## [PROBLEM DETAILS]
Starting at the line that holds "Al$_3$BN$_4$ & #6" and stopping at the line that holds "HSE06 hybrid DFT gives BaB2S4", restate the records below word for word, with both of those lines included.

## [SUPPLIED ENTRIES]
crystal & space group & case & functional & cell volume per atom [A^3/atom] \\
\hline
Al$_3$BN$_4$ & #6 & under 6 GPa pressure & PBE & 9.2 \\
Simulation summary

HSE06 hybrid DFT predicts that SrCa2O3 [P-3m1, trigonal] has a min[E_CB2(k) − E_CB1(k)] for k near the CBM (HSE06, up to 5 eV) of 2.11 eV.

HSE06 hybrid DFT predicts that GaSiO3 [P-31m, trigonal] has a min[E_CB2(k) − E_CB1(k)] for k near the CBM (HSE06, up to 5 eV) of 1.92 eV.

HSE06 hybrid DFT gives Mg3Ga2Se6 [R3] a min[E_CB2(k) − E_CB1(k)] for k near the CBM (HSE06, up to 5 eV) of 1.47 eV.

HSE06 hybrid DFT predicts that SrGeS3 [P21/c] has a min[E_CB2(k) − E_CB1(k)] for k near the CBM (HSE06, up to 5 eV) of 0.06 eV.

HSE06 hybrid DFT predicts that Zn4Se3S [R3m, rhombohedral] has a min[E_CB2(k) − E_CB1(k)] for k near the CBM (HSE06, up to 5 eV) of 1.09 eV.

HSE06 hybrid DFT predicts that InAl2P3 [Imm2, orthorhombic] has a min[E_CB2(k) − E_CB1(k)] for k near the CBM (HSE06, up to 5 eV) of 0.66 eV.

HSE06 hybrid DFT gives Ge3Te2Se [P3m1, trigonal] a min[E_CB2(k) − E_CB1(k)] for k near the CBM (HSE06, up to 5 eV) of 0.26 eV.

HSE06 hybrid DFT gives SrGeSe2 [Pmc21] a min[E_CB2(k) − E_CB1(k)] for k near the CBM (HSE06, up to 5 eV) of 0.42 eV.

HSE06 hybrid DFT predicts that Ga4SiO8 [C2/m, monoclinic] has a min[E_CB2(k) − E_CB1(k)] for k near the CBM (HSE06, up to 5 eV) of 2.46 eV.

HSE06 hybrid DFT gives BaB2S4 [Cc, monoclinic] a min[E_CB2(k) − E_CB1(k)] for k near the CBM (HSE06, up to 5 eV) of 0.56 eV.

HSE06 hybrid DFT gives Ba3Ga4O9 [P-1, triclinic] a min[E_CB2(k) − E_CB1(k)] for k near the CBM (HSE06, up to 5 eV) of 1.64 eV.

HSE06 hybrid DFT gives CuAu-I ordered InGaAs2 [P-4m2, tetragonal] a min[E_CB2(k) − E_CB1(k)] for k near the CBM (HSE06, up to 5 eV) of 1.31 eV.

## [SOLUTION TO THIS EXERCISE]
Al$_3$BN$_4$ & #6 & under 6 GPa pressure & PBE & 9.2 \\
Simulation summary

HSE06 hybrid DFT predicts that SrCa2O3 [P-3m1, trigonal] has a min[E_CB2(k) − E_CB1(k)] for k near the CBM (HSE06, up to 5 eV) of 2.11 eV.

HSE06 hybrid DFT predicts that GaSiO3 [P-31m, trigonal] has a min[E_CB2(k) − E_CB1(k)] for k near the CBM (HSE06, up to 5 eV) of 1.92 eV.

HSE06 hybrid DFT gives Mg3Ga2Se6 [R3] a min[E_CB2(k) − E_CB1(k)] for k near the CBM (HSE06, up to 5 eV) of 1.47 eV.

HSE06 hybrid DFT predicts that SrGeS3 [P21/c] has a min[E_CB2(k) − E_CB1(k)] for k near the CBM (HSE06, up to 5 eV) of 0.06 eV.

HSE06 hybrid DFT predicts that Zn4Se3S [R3m, rhombohedral] has a min[E_CB2(k) − E_CB1(k)] for k near the CBM (HSE06, up to 5 eV) of 1.09 eV.

HSE06 hybrid DFT predicts that InAl2P3 [Imm2, orthorhombic] has a min[E_CB2(k) − E_CB1(k)] for k near the CBM (HSE06, up to 5 eV) of 0.66 eV.

HSE06 hybrid DFT gives Ge3Te2Se [P3m1, trigonal] a min[E_CB2(k) − E_CB1(k)] for k near the CBM (HSE06, up to 5 eV) of 0.26 eV.

HSE06 hybrid DFT gives SrGeSe2 [Pmc21] a min[E_CB2(k) − E_CB1(k)] for k near the CBM (HSE06, up to 5 eV) of 0.42 eV.

HSE06 hybrid DFT predicts that Ga4SiO8 [C2/m, monoclinic] has a min[E_CB2(k) − E_CB1(k)] for k near the CBM (HSE06, up to 5 eV) of 2.46 eV.

HSE06 hybrid DFT gives BaB2S4 [Cc, monoclinic] a min[E_CB2(k) − E_CB1(k)] for k near the CBM (HSE06, up to 5 eV) of 0.56 eV.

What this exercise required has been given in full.